> **Activity**: Give the lines again, unchanged, starting with the line containing "check & 2.12 \\" and ending with the last line of the data below.
◆ ◆ ◆ ◆
compound & method & remark & electron barrier [eV] \\
\hline
amorphous Er$_{0.6}$Be$_{0.4}$O$_{1.3}$/GaSb interface & ML-r²SCAN with hybrid band edges & a learned potential made the glass; this method failed a lab check; 4f levels left out & 2.59 \\
amorphous Sr$_{0.8}$Ga$_{0.2}$O$_{1.1}$/GaN interface & ML-r²SCAN with hybrid band edges & a learned potential made the glass; this method failed a lab check & 1.20 \\
amorphous Hf$_{0.8}$Mg$_{0.2}$O$_{1.8}$/4H-SiC interface & ML-r²SCAN with hybrid band edges & a learned potential made the glass; this method failed a lab check & 0.90 \\
amorphous Ta$_{0.8}$Ti$_{0.2}$O$_{2.4}$/Si interface & ML-r²SCAN with hybrid band edges & a learned potential made the glass; this method failed a lab check & 0.50 \\
amorphous As$_{0.7}$La$_{0.3}$O$_{1.6}$N$_{0.4}$/4H-SiC interface & ML-r²SCAN with hybrid band edges & a learned potential made the glass; this method failed a lab check & 0.69 \\
amorphous Sr$_{0.6}$Dy$_{0.4}$O$_{0.87}$N$_{0.22}$/GaN interface & ML-r²SCAN with hybrid band edges & a learned potential made the glass; this method failed a lab check; 4f levels left out & 0.65 \\
amorphous Ti$_{0.7}$P$_{0.3}$O$_{1.84}$N$_{0.2}$/GaN interface & ML-r²SCAN with hybrid band edges & a learned potential made the glass; this method failed a lab check & 1.06 \\
amorphous Pr$_{0.6}$Y$_{0.4}$O$_{1.5}$/GaN interface & ML-r²SCAN with hybrid band edges & a learned potential made the glass; this method failed a lab check; 4f levels left out & 1.44 \\
amorphous Si$_{x}$Hf$_{1-x}$Te$_{2}$ (x = 0.7)/Si interface & ML-r²SCAN with hybrid band edges & a learned potential made the glass; this method failed a lab check & 1.08 \\
amorphous Y$_{0.6}$Si$_{0.4}$O$_{1.7}$/Ge interface & ML-r²SCAN with hybrid band edges & a learned potential made the glass; this method failed a lab check & 3.23 \\
amorphous Hf$_{0.8}$Sr$_{0.2}$O$_{1.1}$N$_{0.47}$/InAlAs$_{2}$ interface & ML-r²SCAN with hybrid band edges & a learned potential made the glass; this method failed a lab check & 1.49 \\
amorphous Mg$_{0.8}$Nb$_{0.2}$O$_{1.11}$N$_{0.12}$/ML MoSe$_{2}$ interface & ML-r²SCAN with hybrid band edges & a learned potential made the glass; this method failed a lab check & 2.29 \\
amorphous ScSmO$_{3}$/GaN interface & ML-r²SCAN with hybrid band edges & a learned potential made the glass; this method failed a lab check; 4f levels left out & 1.50 \\
amorphous Hf$_{0.9}$Si$_{0.1}$O$_{1.45}$N$_{0.36}$/SiGe interface & ML-r²SCAN with hybrid band edges & a learned potential made the glass; this method failed a lab check & 1.71 \\
amorphous Al$_{0.9}$Mg$_{0.1}$O$_{1.45}$/ML MoSe$_{2}$ interface & ML-r²SCAN with hybrid band edges & a learned potential made the glass; this method failed a lab check & 1.88 \\
amorphous Al$_{0.5}$Si$_{0.5}$N$_{1.17}$/Ge$_{7}$Sn interface & ML-r²SCAN with hybrid band edges & a learned potential made the glass; this method failed a lab check & 2.53 \\
amorphous Y$_{0.9}$Be$_{0.1}$O$_{1.45}$/ML WS$_{2}$ interface & ML-r²SCAN with hybrid band edges & a learned potential made the glass; this method failed a lab check & 3.21 \\
amorphous Y0.7Ti0.3O1.2N0.3 on 4H-SiC & ML-r²SCAN with hybrid band edges & a learned potential made the glass; this method failed a lab check & -0.20 \\
amorphous ZrO$_{2}$/InAlAs$_{2}$ interface & ML-r²SCAN with hybrid band edges & a learned potential made the glass; this method failed a lab check & 1.28 \\
amorphous Sc0.6La0.4O1.5 on monolayer WS2 & ML-r²SCAN with hybrid band edges & a learned potential made the glass; this method failed a lab check & 3.17 \\
amorphous Al$_{0.6}$Si$_{0.4}$O$_{1.7}$/InAlAs$_{2}$ interface & ML-r²SCAN with hybrid band edges & a learned potential made the glass; this method failed a lab check & 2.59 \\
amorphous ZnO$_{0.73}$N$_{0.18}$/GaN interface & ML-r²SCAN with hybrid band edges & a learned potential made the glass; this method failed a lab check & -0.78 \\
amorphous Y$_{0.6}$Ge$_{0.4}$O$_{1.7}$/Ge interface & ML-r²SCAN with hybrid band edges & a learned potential made the glass; this method failed a lab check & 2.12 \\
amorphous ZrO$_{1.45}$N$_{0.36}$/Si interface & ML-r²SCAN with hybrid band edges & a learned potential made the glass; this method failed a lab check & 0.76 \\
◆ ◆ ◆ ◆
> **Problem solution**:
amorphous Y$_{0.6}$Ge$_{0.4}$O$_{1.7}$/Ge interface & ML-r²SCAN with hybrid band edges & a learned potential made the glass; this method failed a lab check & 2.12 \\
amorphous ZrO$_{1.45}$N$_{0.36}$/Si interface & ML-r²SCAN with hybrid band edges & a learned potential made the glass; this method failed a lab check & 0.76 \\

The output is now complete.